*Exercise objective:* Exactly as written, set down every entry once more.

--------------------

Relaxed point defects in GeZn2S4 (I-4)

Each is one defect in a periodic cell, named by the atoms that it adds and removes. Nearby atoms may have rearranged, and its site needn't be the most stable one. Unless it was free, the lattice is the bulk crystal's, which may come from another functional.

One S vacancy (Ge9S35Zn18), relaxed in r2SCAN:
62
Lattice="0 0 -10.6433 7.8216 -7.8216 -5.3217 -15.6432 0 10.6433" pbc="T T T"
S 6.388 -6.554 -11.976
Zn 2.551 -2.577 -10.676
Zn 2.614 -7.818 -10.629
Ge 0.015 -5.211 -10.631
Ge 5.184 -5.22 -10.607
S -1.31 -6.418 -9.288
S 3.907 -6.432 -9.257
S 1.322 -4.035 -9.27
S -1.269 -1.151 -9.275
Zn -0.003 -7.818 -7.97
Zn -0.037 -2.592 -8.018
Zn 5.266 -7.806 -7.905
S -3.794 -6.572 -6.694
S 1.42 -6.519 -6.666
S -1.413 -3.924 -6.657
S 3.791 -3.927 -6.678
S -3.796 -1.298 -6.658
Zn -4.932 -4.988 -5.55
Zn 5.218 -5.288 -5.39
Zn 0.016 -5.21 -5.312
Ge -7.792 -2.607 -5.307
Ge -2.558 -2.574 -5.307
Ge 2.61 -2.61 -5.324
Ge -7.572 -7.541 -5.065
S -1.281 -6.636 -3.952
S 3.919 -6.632 -3.956
S -9.117 -3.851 -4.003
S 1.297 -3.792 -3.957
S -3.885 -3.781 -3.935
S -6.497 -1.427 -3.942
S -1.269 -1.406 -3.933
Zn 2.608 -5.214 -2.656
Zn -2.579 -5.231 -2.624
Zn -8.002 -5.01 -2.413
S -4.032 -6.546 -1.366
S -6.356 -3.89 -1.351
S 1.197 -6.535 -1.345
S -11.623 -3.907 -1.335
S -1.175 -3.906 -1.347
S -9.237 -1.32 -1.343
S -4.013 -1.325 -1.34
S 1.135 -1.275 -1.291
Ge -5.183 -5.238 0.029
Zn -7.814 -2.596 0.022
Zn -2.516 -2.535 0.034
Ge -10.418 -0.016 0.035
Ge -5.198 -0.008 0.008
S -3.868 -4.019 1.347
S -6.516 -6.403 1.376
S -9.121 -4.014 1.358
S -11.77 -1.172 1.371
S -6.521 -1.195 1.372
Zn -5.181 -2.605 2.638
Zn -10.453 -2.61 2.665
S -8.984 -6.519 3.989
S -6.616 -3.942 3.959
S -14.24 -1.304 3.967
S -9 -1.321 3.975
Zn -15.615 -0.009 5.348
Zn -10.426 -0.013 5.326
S -11.718 -1.425 6.677
Zn -13.103 -0.094 8.014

--------------------

*Solution for this task:*
Relaxed point defects in GeZn2S4 (I-4)

Each is one defect in a periodic cell, named by the atoms that it adds and removes. Nearby atoms may have rearranged, and its site needn't be the most stable one. Unless it was free, the lattice is the bulk crystal's, which may come from another functional.

One S vacancy (Ge9S35Zn18), relaxed in r2SCAN:
62
Lattice="0 0 -10.6433 7.8216 -7.8216 -5.3217 -15.6432 0 10.6433" pbc="T T T"
S 6.388 -6.554 -11.976
Zn 2.551 -2.577 -10.676
Zn 2.614 -7.818 -10.629
Ge 0.015 -5.211 -10.631
Ge 5.184 -5.22 -10.607
S -1.31 -6.418 -9.288
S 3.907 -6.432 -9.257
S 1.322 -4.035 -9.27
S -1.269 -1.151 -9.275
Zn -0.003 -7.818 -7.97
Zn -0.037 -2.592 -8.018
Zn 5.266 -7.806 -7.905
S -3.794 -6.572 -6.694
S 1.42 -6.519 -6.666
S -1.413 -3.924 -6.657
S 3.791 -3.927 -6.678
S -3.796 -1.298 -6.658
Zn -4.932 -4.988 -5.55
Zn 5.218 -5.288 -5.39
Zn 0.016 -5.21 -5.312
Ge -7.792 -2.607 -5.307
Ge -2.558 -2.574 -5.307
Ge 2.61 -2.61 -5.324
Ge -7.572 -7.541 -5.065
S -1.281 -6.636 -3.952
S 3.919 -6.632 -3.956
S -9.117 -3.851 -4.003
S 1.297 -3.792 -3.957
S -3.885 -3.781 -3.935
S -6.497 -1.427 -3.942
S -1.269 -1.406 -3.933
Zn 2.608 -5.214 -2.656
Zn -2.579 -5.231 -2.624
Zn -8.002 -5.01 -2.413
S -4.032 -6.546 -1.366
S -6.356 -3.89 -1.351
S 1.197 -6.535 -1.345
S -11.623 -3.907 -1.335
S -1.175 -3.906 -1.347
S -9.237 -1.32 -1.343
S -4.013 -1.325 -1.34
S 1.135 -1.275 -1.291
Ge -5.183 -5.238 0.029
Zn -7.814 -2.596 0.022
Zn -2.516 -2.535 0.034
Ge -10.418 -0.016 0.035
Ge -5.198 -0.008 0.008
S -3.868 -4.019 1.347
S -6.516 -6.403 1.376
S -9.121 -4.014 1.358
S -11.77 -1.172 1.371
S -6.521 -1.195 1.372
Zn -5.181 -2.605 2.638
Zn -10.453 -2.61 2.665
S -8.984 -6.519 3.989
S -6.616 -3.942 3.959
S -14.24 -1.304 3.967
S -9 -1.321 3.975
Zn -15.615 -0.009 5.348
Zn -10.426 -0.013 5.326
S -11.718 -1.425 6.677
Zn -13.103 -0.094 8.014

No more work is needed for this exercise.